-- EXERCISE REQUIREMENTS --
Transcribe the listing below word for word.

>>>

Calculations on SrCa4O4(O2) in I4/mmm with HSE yield a calculated band gap of 4.30 eV. With r²SCAN, we obtain for FeN (111) in F-43m (remark: may be polar) a surface energy of 1.68 J/m2. Calculations on BaBiMn3AlO7 in P31c with HSE (remark: the magnetic order is undecided) yield a largest atomic moment of 4.00 μB, a magnetisation of 0.00 T and a lead of parallel spins over the best other order of -80 meV per magnetic atom. With an optimally tuned hybrid (PBE-based), we obtain for LaBiAl2O6 in Cmc21 a tuned share of exact exchange at short range of 27.5 % and a spread of the Wannier function that it's tuned on of 1.44 Å².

crystal & space group & functional & remark & result \\
\hline
FeHoO3 perovskite & - & r2SCAN+U & - & 5d-projected electron count per Ho site in the occupied bands 1.2; Ho 5d-band center vs. VBM (occupied states) -3.15 eV; 3d-projected electron count per Fe site in the occupied bands 5.7; Fe 3d-band center vs. VBM (occupied states) -5.44 eV; 2p-projected electron count per O site in the occupied bands 5.1; O 2p-band center vs. VBM (occupied states) -2.51 eV \\
YRu2SiP & I4mm & r2SCAN & - & interband ε_2 at 3 eV 10; interband ε_2 at 5 eV 9.1 \\
La3Rh3Ga & Cmcm & r2SCAN & - & reflectance dip wavelength 400 nm; dip reflectance 49 % \\
(VO)3(AsO4)2·2H2O & P-1, No. 2 & r2SCAN+U & - & hole effective mass along a direction 23° from [1−10] 4.3 m_e; hole effective mass along a direction 2° from [110] 20 m_e \\
Ba2AsP & Cm & r2SCAN+rVV10 & - & formation energy -1.23 eV/atom \\
B4Fe3O12Sm & R32, No. 155 & r2SCAN+U & 4f levels left out; 4f moments left out & pressure derivative of the band gap 16.3 meV/GPa; calculated hydrostatic deformation potential of the gap (dE_g/dlnV) -2.81 eV; calculated V(∂E_g^dir/∂V) -2.87 eV; d ln μ/d ln V of the magnetic moment μ 0.04; B 172 GPa \\
Lu2Co3Si5 & C2/c & r2SCAN & - & C44 99.1 GPa; C55 88.5 GPa; C66 114 GPa; C15 9.8 GPa; C25 2.1 GPa; C35 0.0 GPa \\
AgS8Ta4 & P63/mmc, No. 194 & r2SCAN & - & Ag 4d partial density of states at the Fermi level per eV per Ag atom 0.11; Ta 5d partial density of states at the Fermi level per eV per Ta atom 0.91; S 3p partial density of states at the Fermi level per eV per S atom 0.14 \\
PbS4Yb2 & Pnma, No. 62 & r2SCAN+rVV10 & - & calculated band gap 0.00 eV \\
Cl6LiTlZr & P-31c, No. 163 & r2SCAN+rVV10 & - & volume per atom 27.9 A^3/atom \\
AsFeTa & Pnma, No. 62 & r2SCAN & - & 4p-projected electron count per As site in the occupied bands 3.6; DOS-weighted average of E − E_F over occupied As 4p states -5.78 eV \\
CoEu2O2Se2Zn & P3m1, No. 156 & r2SCAN & - & Co atomic magnetic moment μ(Co) -2.04 Bohr magnetons \\
C14H11Br2N & P21, No. 4 & r2SCAN+rVV10 & - & C11 13.3 GPa; C12 9.2 GPa; C13 7.4 GPa; C22 24.7 GPa; C23 10.6 GPa; C33 20.0 GPa \\
K17Fe5O16 & Cm & r2SCAN+U & - & magnetic polarization J 0.083 T \\
CaCu2In2 & C2/m, No. 12 & r2SCAN & - & nearest-neighbour Cu–Cu distance 2.50 angstrom; closest Cu–In contact distance 2.64 angstrom; closest Ca–Cu contact distance 3.01 angstrom \\
Sr2PtCu3Sb4 & P-4m2 & r2SCAN & - & Sr 4d partial density of states at the Fermi level per eV per Sr atom 0.25; Pt 5d partial density of states at the Fermi level per eV per Pt atom 0.43; Cu 3d partial density of states at the Fermi level per eV per Cu atom 0.13; Sb 5s partial density of states at the Fermi level per eV per Sb atom 0.035; Sb 5p partial density of states at the Fermi level per eV per Sb atom 0.47 \\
crystal & symmetry & theory & remark & density of electronic states g(E) within roughly 0.2 eV on either side of the Fermi level [states/eV per atom] \\
\hline
Ag5CdSr & I-4m2 & r2SCAN & doubtful & 0.387 \\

Q: What does DFT (PBE) give for CuGaPt₂ (No. 225)?
A: The net magnetization is 0.0 μB/atom.

Q: What does DFT (r2SCAN) give for Pt₅Si₂ (No. 15)?
A: The net magnetization is 0.0 μB/atom.

Q: What does r2SCAN+rVV10 give for CCoY (No. 131)?
A: The net magnetization is 0.0 μB/atom.

Q: What does DFT (r2SCAN) give for HoMoSiB2 (P21/m) (remark: 4f moments left out)?
A: The net magnetization is 0.0 μB/atom.

Task: estimate the DFT (r2SCAN) result for cotunnite-type NOTa.
Answer: net magnetization 0.0 μB/atom

Q: What does r2SCAN+rVV10 give for AgCl₃Ge (No. 146)?
A: The net magnetization is 0.0 μB/atom.

Task: estimate the DFT (r2SCAN) result for ThPd2Ge2 (I4/mmm).
Answer: net magnetization 0.0 μB/atom

Task: estimate the optB86b-vdW result for CdCuI₃ (No. 166).
Answer: net magnetization 0.0 μB/atom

<<<

-- YOUR RESPONSE --
Calculations on SrCa4O4(O2) in I4/mmm with HSE yield a calculated band gap of 4.30 eV. With r²SCAN, we obtain for FeN (111) in F-43m (remark: may be polar) a surface energy of 1.68 J/m2. Calculations on BaBiMn3AlO7 in P31c with HSE (remark: the magnetic order is undecided) yield a largest atomic moment of 4.00 μB, a magnetisation of 0.00 T and a lead of parallel spins over the best other order of -80 meV per magnetic atom. With an optimally tuned hybrid (PBE-based), we obtain for LaBiAl2O6 in Cmc21 a tuned share of exact exchange at short range of 27.5 % and a spread of the Wannier function that it's tuned on of 1.44 Å².

crystal & space group & functional & remark & result \\
\hline
FeHoO3 perovskite & - & r2SCAN+U & - & 5d-projected electron count per Ho site in the occupied bands 1.2; Ho 5d-band center vs. VBM (occupied states) -3.15 eV; 3d-projected electron count per Fe site in the occupied bands 5.7; Fe 3d-band center vs. VBM (occupied states) -5.44 eV; 2p-projected electron count per O site in the occupied bands 5.1; O 2p-band center vs. VBM (occupied states) -2.51 eV \\
YRu2SiP & I4mm & r2SCAN & - & interband ε_2 at 3 eV 10; interband ε_2 at 5 eV 9.1 \\
La3Rh3Ga & Cmcm & r2SCAN & - & reflectance dip wavelength 400 nm; dip reflectance 49 % \\
(VO)3(AsO4)2·2H2O & P-1, No. 2 & r2SCAN+U & - & hole effective mass along a direction 23° from [1−10] 4.3 m_e; hole effective mass along a direction 2° from [110] 20 m_e \\
Ba2AsP & Cm & r2SCAN+rVV10 & - & formation energy -1.23 eV/atom \\
B4Fe3O12Sm & R32, No. 155 & r2SCAN+U & 4f levels left out; 4f moments left out & pressure derivative of the band gap 16.3 meV/GPa; calculated hydrostatic deformation potential of the gap (dE_g/dlnV) -2.81 eV; calculated V(∂E_g^dir/∂V) -2.87 eV; d ln μ/d ln V of the magnetic moment μ 0.04; B 172 GPa \\
Lu2Co3Si5 & C2/c & r2SCAN & - & C44 99.1 GPa; C55 88.5 GPa; C66 114 GPa; C15 9.8 GPa; C25 2.1 GPa; C35 0.0 GPa \\
AgS8Ta4 & P63/mmc, No. 194 & r2SCAN & - & Ag 4d partial density of states at the Fermi level per eV per Ag atom 0.11; Ta 5d partial density of states at the Fermi level per eV per Ta atom 0.91; S 3p partial density of states at the Fermi level per eV per S atom 0.14 \\
PbS4Yb2 & Pnma, No. 62 & r2SCAN+rVV10 & - & calculated band gap 0.00 eV \\
Cl6LiTlZr & P-31c, No. 163 & r2SCAN+rVV10 & - & volume per atom 27.9 A^3/atom \\
AsFeTa & Pnma, No. 62 & r2SCAN & - & 4p-projected electron count per As site in the occupied bands 3.6; DOS-weighted average of E − E_F over occupied As 4p states -5.78 eV \\
CoEu2O2Se2Zn & P3m1, No. 156 & r2SCAN & - & Co atomic magnetic moment μ(Co) -2.04 Bohr magnetons \\
C14H11Br2N & P21, No. 4 & r2SCAN+rVV10 & - & C11 13.3 GPa; C12 9.2 GPa; C13 7.4 GPa; C22 24.7 GPa; C23 10.6 GPa; C33 20.0 GPa \\
K17Fe5O16 & Cm & r2SCAN+U & - & magnetic polarization J 0.083 T \\
CaCu2In2 & C2/m, No. 12 & r2SCAN & - & nearest-neighbour Cu–Cu distance 2.50 angstrom; closest Cu–In contact distance 2.64 angstrom; closest Ca–Cu contact distance 3.01 angstrom \\
Sr2PtCu3Sb4 & P-4m2 & r2SCAN & - & Sr 4d partial density of states at the Fermi level per eV per Sr atom 0.25; Pt 5d partial density of states at the Fermi level per eV per Pt atom 0.43; Cu 3d partial density of states at the Fermi level per eV per Cu atom 0.13; Sb 5s partial density of states at the Fermi level per eV per Sb atom 0.035; Sb 5p partial density of states at the Fermi level per eV per Sb atom 0.47 \\
crystal & symmetry & theory & remark & density of electronic states g(E) within roughly 0.2 eV on either side of the Fermi level [states/eV per atom] \\
\hline
Ag5CdSr & I-4m2 & r2SCAN & doubtful & 0.387 \\

Q: What does DFT (PBE) give for CuGaPt₂ (No. 225)?
A: The net magnetization is 0.0 μB/atom.

Q: What does DFT (r2SCAN) give for Pt₅Si₂ (No. 15)?
A: The net magnetization is 0.0 μB/atom.

Q: What does r2SCAN+rVV10 give for CCoY (No. 131)?
A: The net magnetization is 0.0 μB/atom.

Q: What does DFT (r2SCAN) give for HoMoSiB2 (P21/m) (remark: 4f moments left out)?
A: The net magnetization is 0.0 μB/atom.

Task: estimate the DFT (r2SCAN) result for cotunnite-type NOTa.
Answer: net magnetization 0.0 μB/atom

Q: What does r2SCAN+rVV10 give for AgCl₃Ge (No. 146)?
A: The net magnetization is 0.0 μB/atom.

Task: estimate the DFT (r2SCAN) result for ThPd2Ge2 (I4/mmm).
Answer: net magnetization 0.0 μB/atom

Task: estimate the optB86b-vdW result for CdCuI₃ (No. 166).
Answer: net magnetization 0.0 μB/atom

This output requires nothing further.